Task directions :: Lift every line from the entries that includes the word "moment".

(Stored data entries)
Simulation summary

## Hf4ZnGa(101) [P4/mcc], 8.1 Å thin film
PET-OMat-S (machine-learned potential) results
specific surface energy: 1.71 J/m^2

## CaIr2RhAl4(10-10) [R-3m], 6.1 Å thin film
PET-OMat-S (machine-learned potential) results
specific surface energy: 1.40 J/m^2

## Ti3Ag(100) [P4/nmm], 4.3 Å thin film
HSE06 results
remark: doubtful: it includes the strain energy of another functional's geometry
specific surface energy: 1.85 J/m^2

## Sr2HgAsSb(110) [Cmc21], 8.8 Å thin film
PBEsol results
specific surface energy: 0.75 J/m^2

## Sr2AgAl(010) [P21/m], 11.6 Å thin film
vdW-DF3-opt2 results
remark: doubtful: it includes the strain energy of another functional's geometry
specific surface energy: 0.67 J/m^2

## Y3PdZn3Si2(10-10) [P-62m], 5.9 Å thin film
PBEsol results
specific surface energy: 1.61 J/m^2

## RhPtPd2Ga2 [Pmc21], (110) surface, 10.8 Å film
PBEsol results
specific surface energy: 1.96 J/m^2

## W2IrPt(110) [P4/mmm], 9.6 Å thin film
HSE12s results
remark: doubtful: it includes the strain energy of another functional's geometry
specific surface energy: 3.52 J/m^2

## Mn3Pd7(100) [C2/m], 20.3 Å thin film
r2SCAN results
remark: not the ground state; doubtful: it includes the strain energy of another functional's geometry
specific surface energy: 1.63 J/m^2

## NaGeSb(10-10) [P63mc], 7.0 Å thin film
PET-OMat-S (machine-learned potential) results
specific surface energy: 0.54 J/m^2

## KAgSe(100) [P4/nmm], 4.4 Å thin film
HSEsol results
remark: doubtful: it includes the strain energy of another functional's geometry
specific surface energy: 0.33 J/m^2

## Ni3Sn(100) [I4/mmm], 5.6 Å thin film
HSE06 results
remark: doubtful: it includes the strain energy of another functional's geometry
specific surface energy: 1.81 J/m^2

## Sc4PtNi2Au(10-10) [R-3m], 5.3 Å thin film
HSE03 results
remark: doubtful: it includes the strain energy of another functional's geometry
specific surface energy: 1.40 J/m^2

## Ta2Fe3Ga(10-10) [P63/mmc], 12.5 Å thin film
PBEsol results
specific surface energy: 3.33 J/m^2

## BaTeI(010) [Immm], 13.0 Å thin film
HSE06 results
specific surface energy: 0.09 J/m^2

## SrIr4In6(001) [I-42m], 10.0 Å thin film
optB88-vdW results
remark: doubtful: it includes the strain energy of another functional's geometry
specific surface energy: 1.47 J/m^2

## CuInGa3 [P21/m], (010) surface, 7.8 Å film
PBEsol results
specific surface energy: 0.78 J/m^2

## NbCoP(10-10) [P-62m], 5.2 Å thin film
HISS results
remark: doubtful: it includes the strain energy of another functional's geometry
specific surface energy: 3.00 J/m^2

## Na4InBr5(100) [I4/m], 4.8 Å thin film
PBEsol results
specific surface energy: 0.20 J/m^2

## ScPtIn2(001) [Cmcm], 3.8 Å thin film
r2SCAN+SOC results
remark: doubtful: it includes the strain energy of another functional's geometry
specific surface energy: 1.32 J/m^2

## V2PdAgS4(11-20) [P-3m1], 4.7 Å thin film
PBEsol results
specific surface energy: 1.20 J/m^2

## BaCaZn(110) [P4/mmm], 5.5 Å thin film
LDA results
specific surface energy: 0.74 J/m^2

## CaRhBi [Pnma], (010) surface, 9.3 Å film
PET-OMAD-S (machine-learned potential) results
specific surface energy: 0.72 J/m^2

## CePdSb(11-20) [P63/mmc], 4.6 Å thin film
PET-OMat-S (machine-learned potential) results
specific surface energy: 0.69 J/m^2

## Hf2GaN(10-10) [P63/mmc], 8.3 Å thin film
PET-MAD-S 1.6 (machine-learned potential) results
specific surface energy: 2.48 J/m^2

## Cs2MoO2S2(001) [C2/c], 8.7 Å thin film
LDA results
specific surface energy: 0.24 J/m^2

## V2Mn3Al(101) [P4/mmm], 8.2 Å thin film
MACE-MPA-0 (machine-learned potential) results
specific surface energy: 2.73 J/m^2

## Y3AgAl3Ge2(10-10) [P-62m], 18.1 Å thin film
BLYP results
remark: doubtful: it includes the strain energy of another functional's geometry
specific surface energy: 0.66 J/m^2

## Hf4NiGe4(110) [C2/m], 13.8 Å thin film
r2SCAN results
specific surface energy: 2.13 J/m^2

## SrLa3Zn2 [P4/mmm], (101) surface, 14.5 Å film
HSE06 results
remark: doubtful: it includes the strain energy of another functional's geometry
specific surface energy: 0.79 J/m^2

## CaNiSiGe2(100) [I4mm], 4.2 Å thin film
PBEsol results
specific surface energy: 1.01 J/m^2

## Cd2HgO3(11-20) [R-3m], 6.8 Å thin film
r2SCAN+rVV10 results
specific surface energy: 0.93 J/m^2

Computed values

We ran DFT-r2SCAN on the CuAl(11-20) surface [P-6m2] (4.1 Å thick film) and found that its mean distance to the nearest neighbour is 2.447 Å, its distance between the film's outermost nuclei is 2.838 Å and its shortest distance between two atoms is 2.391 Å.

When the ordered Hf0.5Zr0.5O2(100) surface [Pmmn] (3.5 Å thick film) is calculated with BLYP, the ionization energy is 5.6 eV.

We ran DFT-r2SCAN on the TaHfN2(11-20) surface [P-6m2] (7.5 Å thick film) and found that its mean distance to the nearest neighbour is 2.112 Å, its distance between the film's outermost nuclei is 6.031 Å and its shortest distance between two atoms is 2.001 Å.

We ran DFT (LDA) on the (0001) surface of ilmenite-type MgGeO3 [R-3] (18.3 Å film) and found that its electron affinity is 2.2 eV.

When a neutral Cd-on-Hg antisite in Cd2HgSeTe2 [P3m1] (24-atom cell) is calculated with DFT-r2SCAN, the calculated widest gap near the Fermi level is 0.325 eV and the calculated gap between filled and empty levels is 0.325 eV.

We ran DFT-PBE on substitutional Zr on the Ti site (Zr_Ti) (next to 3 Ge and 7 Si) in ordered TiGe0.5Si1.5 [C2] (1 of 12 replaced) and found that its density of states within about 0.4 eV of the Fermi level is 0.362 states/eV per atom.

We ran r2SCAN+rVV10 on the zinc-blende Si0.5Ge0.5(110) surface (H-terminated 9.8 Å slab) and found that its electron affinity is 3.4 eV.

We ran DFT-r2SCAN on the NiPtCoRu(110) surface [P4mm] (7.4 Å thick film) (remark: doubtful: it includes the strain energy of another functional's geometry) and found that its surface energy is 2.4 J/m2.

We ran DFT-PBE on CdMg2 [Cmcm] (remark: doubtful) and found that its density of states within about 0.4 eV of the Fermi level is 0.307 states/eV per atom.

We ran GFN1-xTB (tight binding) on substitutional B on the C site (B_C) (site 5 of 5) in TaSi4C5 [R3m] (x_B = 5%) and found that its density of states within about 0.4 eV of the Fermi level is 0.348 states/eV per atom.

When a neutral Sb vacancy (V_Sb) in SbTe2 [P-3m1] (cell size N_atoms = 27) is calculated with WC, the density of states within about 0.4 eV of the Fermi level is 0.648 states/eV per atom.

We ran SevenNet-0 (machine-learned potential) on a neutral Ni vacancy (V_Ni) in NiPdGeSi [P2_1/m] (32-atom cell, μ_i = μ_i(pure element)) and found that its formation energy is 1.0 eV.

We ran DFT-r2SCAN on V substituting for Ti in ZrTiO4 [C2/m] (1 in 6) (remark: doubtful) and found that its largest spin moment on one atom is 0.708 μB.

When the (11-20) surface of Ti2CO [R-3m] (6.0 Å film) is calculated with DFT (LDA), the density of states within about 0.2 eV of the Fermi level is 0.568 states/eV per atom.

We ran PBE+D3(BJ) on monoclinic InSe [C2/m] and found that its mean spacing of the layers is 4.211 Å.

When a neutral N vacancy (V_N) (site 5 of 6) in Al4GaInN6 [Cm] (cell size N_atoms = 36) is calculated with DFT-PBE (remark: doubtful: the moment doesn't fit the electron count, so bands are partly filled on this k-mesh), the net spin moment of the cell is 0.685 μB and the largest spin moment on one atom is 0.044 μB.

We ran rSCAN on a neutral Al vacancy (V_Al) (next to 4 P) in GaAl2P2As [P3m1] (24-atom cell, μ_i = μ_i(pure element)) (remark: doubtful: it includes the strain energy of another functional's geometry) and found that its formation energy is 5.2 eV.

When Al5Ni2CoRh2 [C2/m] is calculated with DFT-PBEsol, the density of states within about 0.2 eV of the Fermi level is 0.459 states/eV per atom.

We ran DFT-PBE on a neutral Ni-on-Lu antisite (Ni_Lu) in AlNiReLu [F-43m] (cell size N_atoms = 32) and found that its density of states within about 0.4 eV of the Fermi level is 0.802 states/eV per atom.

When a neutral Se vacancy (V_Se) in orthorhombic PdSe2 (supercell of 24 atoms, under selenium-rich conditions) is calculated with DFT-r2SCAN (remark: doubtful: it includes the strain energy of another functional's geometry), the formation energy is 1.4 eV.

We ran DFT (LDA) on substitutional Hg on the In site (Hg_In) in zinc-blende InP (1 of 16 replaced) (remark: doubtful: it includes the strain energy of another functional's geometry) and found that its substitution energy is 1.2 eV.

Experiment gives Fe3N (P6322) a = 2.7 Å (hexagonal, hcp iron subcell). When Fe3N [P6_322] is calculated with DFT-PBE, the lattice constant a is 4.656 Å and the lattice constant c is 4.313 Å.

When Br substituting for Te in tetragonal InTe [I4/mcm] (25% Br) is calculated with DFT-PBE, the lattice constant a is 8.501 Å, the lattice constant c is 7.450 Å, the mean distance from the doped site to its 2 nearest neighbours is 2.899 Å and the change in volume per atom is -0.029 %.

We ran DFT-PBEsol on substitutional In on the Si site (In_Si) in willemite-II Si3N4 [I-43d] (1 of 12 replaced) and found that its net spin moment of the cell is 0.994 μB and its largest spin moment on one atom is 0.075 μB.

Response to the task ::
We ran DFT-r2SCAN on V substituting for Ti in ZrTiO4 [C2/m] (1 in 6) (remark: doubtful) and found that its largest spin moment on one atom is 0.708 μB.
When a neutral N vacancy (V_N) (site 5 of 6) in Al4GaInN6 [Cm] (cell size N_atoms = 36) is calculated with DFT-PBE (remark: doubtful: the moment doesn't fit the electron count, so bands are partly filled on this k-mesh), the net spin moment of the cell is 0.685 μB and the largest spin moment on one atom is 0.044 μB.
We ran DFT-PBEsol on substitutional In on the Si site (In_Si) in willemite-II Si3N4 [I-43d] (1 of 12 replaced) and found that its net spin moment of the cell is 0.994 μB and its largest spin moment on one atom is 0.075 μB.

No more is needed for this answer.